Aim of the exercise:
In the listing below, print exactly the lines from the first through the one that contains "At the r2SCAN level, ScCo3Al2".

Provided records:
Calculated properties

According to r2SCAN, ErRhSn [P-62m, hexagonal] (remark: metallic, and in good metals electrons carry most of the heat) has a ratio of bulk modulus to shear modulus of 2.52, a longitudinal wave speed cL of 4.18 km s⁻¹, a speed of sound (transverse waves) of 2.13 km s⁻¹, an average sound velocity of 2.39 km s⁻¹, a Debye temperature TD of 260 K and an amorphous limit of the lattice thermal conductivity of 0.63 W/m·K.
At the r2SCAN level, Ca7MgZn2 [I4/mmm, tetragonal] (remark: metallic, and in good metals electrons carry most of the heat) shows a ratio of bulk modulus to shear modulus of 2.13, a longitudinal wave speed cL of 4.24 km s⁻¹, a speed of sound (transverse waves) of 2.28 km s⁻¹, an average sound velocity of 2.54 km s⁻¹, a Debye temperature TD of 233 K and an amorphous limit of the lattice thermal conductivity of 0.46 W/m·K.
At the r2SCAN level, ScCo3Al2 [P-3m1, trigonal] (remark: metallic, and in good metals electrons carry most of the heat) shows a ratio of bulk modulus to shear modulus of 1.40, a longitudinal wave speed cL of 6.56 km s⁻¹, a speed of sound (transverse waves) of 3.97 km s⁻¹, an average sound velocity of 4.39 km s⁻¹, a Debye temperature TD of 561 K and an amorphous limit of the lattice thermal conductivity of 1.5 W/m·K.
According to r2SCAN, Ge2P2S6 [P2_1/c, monoclinic] has a ratio of bulk modulus to shear modulus of 1.50, a longitudinal wave speed cL of 3.64 km s⁻¹, a speed of sound (transverse waves) of 2.16 km s⁻¹, an average sound velocity of 2.39 km s⁻¹, a Debye temperature TD of 250 K and an amorphous limit of the lattice thermal conductivity of 0.55 W/m·K.
According to r2SCAN, Ti8C5O3 [R-3m, rhombohedral] (remark: metallic, and in good metals electrons carry most of the heat) has a ratio of bulk modulus to shear modulus of 1.45, a longitudinal wave speed cL of 9.69 km s⁻¹, a speed of sound (transverse waves) of 5.80 km s⁻¹, an average sound velocity of 6.42 km s⁻¹, a Debye temperature TD of 888 K and an amorphous limit of the lattice thermal conductivity of 2.6 W/m·K.
According to r2SCAN, Ba8Mg2Au [C2/m, monoclinic] (remark: metallic, and in good metals electrons carry most of the heat) has a ratio of bulk modulus to shear modulus of 1.85, a longitudinal wave speed cL of 2.29 km s⁻¹, a speed of sound (transverse waves) of 1.28 km s⁻¹, an average sound velocity of 1.43 km s⁻¹, a Debye temperature TD of 117 K and an amorphous limit of the lattice thermal conductivity of 0.20 W/m·K.
At the r2SCAN level, HoIn3 [Pm-3m, cubic] (remark: metallic, and in good metals electrons carry most of the heat) shows a ratio of bulk modulus to shear modulus of 2.30, a longitudinal wave speed cL of 3.36 km s⁻¹, a speed of sound (transverse waves) of 1.76 km s⁻¹, an average sound velocity of 1.97 km s⁻¹, a Debye temperature TD of 203 K and an amorphous limit of the lattice thermal conductivity of 0.46 W/m·K.
At the r2SCAN level, Ca3Cu7Zn2 [R-3m] (remark: metallic, and in good metals electrons carry most of the heat) shows a ratio of bulk modulus to shear modulus of 3.14, a longitudinal wave speed cL of 4.40 km s⁻¹, a speed of sound (transverse waves) of 2.08 km s⁻¹, an average sound velocity of 2.34 km s⁻¹, a Debye temperature TD of 275 K and an amorphous limit of the lattice thermal conductivity of 0.74 W/m·K.
At the r2SCAN level, Zr5Ru4Pt [P4/mmm] (remark: metallic, and in good metals electrons carry most of the heat) shows a ratio of bulk modulus to shear modulus of 3.32, a longitudinal wave speed cL of 5.14 km s⁻¹, a speed of sound (transverse waves) of 2.38 km s⁻¹, an average sound velocity of 2.68 km s⁻¹, a Debye temperature TD of 307 K and an amorphous limit of the lattice thermal conductivity of 0.81 W/m·K.
According to r2SCAN+U, MnTi(PO4)2 [R3] has a ratio of bulk modulus to shear modulus of 2.21, a longitudinal wave speed cL of 7.72 km s⁻¹, a speed of sound (transverse waves) of 4.10 km s⁻¹, an average sound velocity of 4.58 km s⁻¹, a Debye temperature TD of 588 K and an amorphous limit of the lattice thermal conductivity of 1.6 W/m·K.
At the r2SCAN level, MgPd3In3 [R-3m, rhombohedral] (remark: metallic, and in good metals electrons carry most of the heat) shows a ratio of bulk modulus to shear modulus of 2.92, a longitudinal wave speed cL of 4.24 km s⁻¹, a speed of sound (transverse waves) of 2.06 km s⁻¹, an average sound velocity of 2.31 km s⁻¹, a Debye temperature TD of 258 K and an amorphous limit of the lattice thermal conductivity of 0.65 W/m·K.
According to r2SCAN, Y3Mg3Ag2Au [P-62m] (remark: metallic, and in good metals electrons carry most of the heat) has a ratio of bulk modulus to shear modulus of 3.27, a longitudinal wave speed cL of 3.94 km s⁻¹, a speed of sound (transverse waves) of 1.83 km s⁻¹, an average sound velocity of 2.07 km s⁻¹, a Debye temperature TD of 215 K and an amorphous limit of the lattice thermal conductivity of 0.52 W/m·K.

Simulation summary

Rh8Co (I4/mmm) by HSE (remark: not the ground state) => electronic DOS in a window of about ±0.2 eV centered on the Fermi energy 0.778 states/eV per atom, electron spin polarization in an energy window around E_F -6.76 %, largest atomic spin magnetic moment 2.411 μB
ScIrGa (Pnma), (001) surface, 15.0 Å film by r²SCAN => electronic DOS in a window of about ±0.2 eV centered on the Fermi energy 0.553 states/eV per atom
FeIrGa (P-62m), (10-10) surface, 16.4 Å film by optPBE-vdW => electronic DOS in a window of about ±0.2 eV centered on the Fermi energy 0.782 states/eV per atom, electron spin polarization in an energy window around E_F -24.63 %, largest atomic spin magnetic moment 2.719 μB
RuNi4Al5 (C2/m), (110) surface, 7.7 Å film by LDA => electronic DOS in a window of about ±0.2 eV centered on the Fermi energy 0.503 states/eV per atom
NiAgCu5 (I4mm), (100) surface, 5.3 Å film by GGA-PBEsol => electronic DOS in a window of about ±0.2 eV centered on the Fermi energy 0.613 states/eV per atom
AuCrTe2 (R-3m), (10-10) surface, 3.4 Å film by r²SCAN => electronic DOS in a window of about ±0.2 eV centered on the Fermi energy 0.462 states/eV per atom, electron spin polarization in an energy window around E_F 64.28 %, largest atomic spin magnetic moment 3.675 μB
Ti2GeSi3 (Pmm2), (110) surface, 9.0 Å film by r²SCAN (remark: doubtful) => electronic DOS in a window of about ±0.2 eV centered on the Fermi energy 0.582 states/eV per atom
Mn3Co4Ga (100) surface (I4/mmm), 4.0 Å film by r²SCAN => electronic DOS in a window of about ±0.2 eV centered on the Fermi energy 0.732 states/eV per atom, electron spin polarization in an energy window around E_F -43.81 %, largest atomic spin magnetic moment 4.121 μB
Rh5Ni4 (101) surface (I4/mmm), 13.2 Å film by HISS => electronic DOS in a window of about ±0.2 eV centered on the Fermi energy 0.289 states/eV per atom, electron spin polarization in an energy window around E_F -32.54 %, largest atomic spin magnetic moment 1.445 μB
AuAg4, (10-11) film, about 10 Å thick ({733} on the underlying cubic axes) by HSE => electronic DOS in a window of about ±0.2 eV centered on the Fermi energy 0.248 states/eV per atom
Au2Cu2SnBi (100) surface (I4mm), 6.3 Å film by HSE (remark: doubtful) => electronic DOS in a window of about ±0.2 eV centered on the Fermi energy 0.271 states/eV per atom
Ta2MoN3 (P-62m), (10-11) surface, 9.7 Å film by LDA => electronic DOS in a window of about ±0.2 eV centered on the Fermi energy 0.376 states/eV per atom
MgYPdAu (110) surface (F-43m), 11.9 Å film by rMS-RPBEl => electronic DOS in a window of about ±0.2 eV centered on the Fermi energy 0.615 states/eV per atom
MgLaAgIn (110) surface (F-43m), 5.1 Å film by optB86b-vdW => electronic DOS in a window of about ±0.2 eV centered on the Fermi energy 1.092 states/eV per atom
Mg4GaSn5 (P4/mmm), (110) surface, 9.4 Å film by BEEF-vdW (remark: doubtful) => electronic DOS in a window of about ±0.2 eV centered on the Fermi energy 0.340 states/eV per atom
Ca2MgCu4 (I4/mcm), (101) surface, 9.0 Å film by r²SCAN => electronic DOS in a window of about ±0.2 eV centered on the Fermi energy 0.469 states/eV per atom
Ni4CuAl3 (110) surface (P4/mmm), 10.2 Å film by GGA-PBEsol => electronic DOS in a window of about ±0.2 eV centered on the Fermi energy 0.542 states/eV per atom
HfCoSi2 (Cmcm) by TASK => electronic DOS in a window of about ±0.2 eV centered on the Fermi energy 0.362 states/eV per atom
NiCu3Al (11-20) surface (R3m), 9.1 Å film by MS1 => electronic DOS in a window of about ±0.2 eV centered on the Fermi energy 0.431 states/eV per atom, largest atomic spin magnetic moment 1.008 μB
Ti2TaBi (P4/mmm) by SCAN+rVV10 => electronic DOS in a window of about ±0.2 eV centered on the Fermi energy 0.792 states/eV per atom, average Fermi velocity 3.313 10⁵ m/s
Nb2B3 (001) surface (Cmcm), 9.3 Å film by r²SCAN => electronic DOS in a window of about ±0.2 eV centered on the Fermi energy 0.285 states/eV per atom
Fe2Co2Ni (I4mm) by HSE => electronic DOS in a window of about ±0.2 eV centered on the Fermi energy 0.397 states/eV per atom, electron spin polarization in an energy window around E_F -51.32 %, largest atomic spin magnetic moment 3.065 μB
MoRuAl4 (100) surface (Cmmm), 4.5 Å film by r²SCAN => electronic DOS in a window of about ±0.2 eV centered on the Fermi energy 0.799 states/eV per atom
IrCo5 (10-10) surface (P-62m), 11.3 Å film by GGA-PBEsol => electronic DOS in a window of about ±0.2 eV centered on the Fermi energy 1.120 states/eV per atom, electron spin polarization in an energy window around E_F -36.59 %, largest atomic spin magnetic moment 1.956 μB
YZrZn2 (110) surface (P4/mmm), 9.6 Å film by HSE => electronic DOS in a window of about ±0.2 eV centered on the Fermi energy 0.587 states/eV per atom
ZrGa2Al (100) surface (I-4m2), 3.9 Å film by r²SCAN (remark: doubtful) => electronic DOS in a window of about ±0.2 eV centered on the Fermi energy 0.436 states/eV per atom
Sr2SnSb2 (100) surface (P4/mbm), 8.2 Å film by MS-B86bl => electronic DOS in a window of about ±0.2 eV centered on the Fermi energy 0.531 states/eV per atom
NbSn2 (I4/mcm) by r2SCAN+rVV10 => electronic DOS in a window of about ±0.2 eV centered on the Fermi energy 0.577 states/eV per atom
Cu7Zn2, thin (10-10)-oriented layer, about 12 Å thick, with Au for the outermost Cu by rev-vdW-DF2 => electronic DOS in a window of about ±0.2 eV centered on the Fermi energy 0.351 states/eV per atom
Mg3La4Sc, thin (110)-oriented layer, about 11 Å thick by rVV10 => electronic DOS in a window of about ±0.2 eV centered on the Fermi energy 1.371 states/eV per atom
Ga4NP2Sb (P3m1) by GGA-PBEsol => electronic DOS in a window of about ±0.2 eV centered on the Fermi energy 0.141 states/eV per atom
TaNbWMo (110) surface (P4mm), 9.0 Å film by vdW-DF-C09 => electronic DOS in a window of about ±0.2 eV centered on the Fermi energy 0.900 states/eV per atom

Output below:
Calculated properties

According to r2SCAN, ErRhSn [P-62m, hexagonal] (remark: metallic, and in good metals electrons carry most of the heat) has a ratio of bulk modulus to shear modulus of 2.52, a longitudinal wave speed cL of 4.18 km s⁻¹, a speed of sound (transverse waves) of 2.13 km s⁻¹, an average sound velocity of 2.39 km s⁻¹, a Debye temperature TD of 260 K and an amorphous limit of the lattice thermal conductivity of 0.63 W/m·K.
At the r2SCAN level, Ca7MgZn2 [I4/mmm, tetragonal] (remark: metallic, and in good metals electrons carry most of the heat) shows a ratio of bulk modulus to shear modulus of 2.13, a longitudinal wave speed cL of 4.24 km s⁻¹, a speed of sound (transverse waves) of 2.28 km s⁻¹, an average sound velocity of 2.54 km s⁻¹, a Debye temperature TD of 233 K and an amorphous limit of the lattice thermal conductivity of 0.46 W/m·K.
At the r2SCAN level, ScCo3Al2 [P-3m1, trigonal] (remark: metallic, and in good metals electrons carry most of the heat) shows a ratio of bulk modulus to shear modulus of 1.40, a longitudinal wave speed cL of 6.56 km s⁻¹, a speed of sound (transverse waves) of 3.97 km s⁻¹, an average sound velocity of 4.39 km s⁻¹, a Debye temperature TD of 561 K and an amorphous limit of the lattice thermal conductivity of 1.5 W/m·K.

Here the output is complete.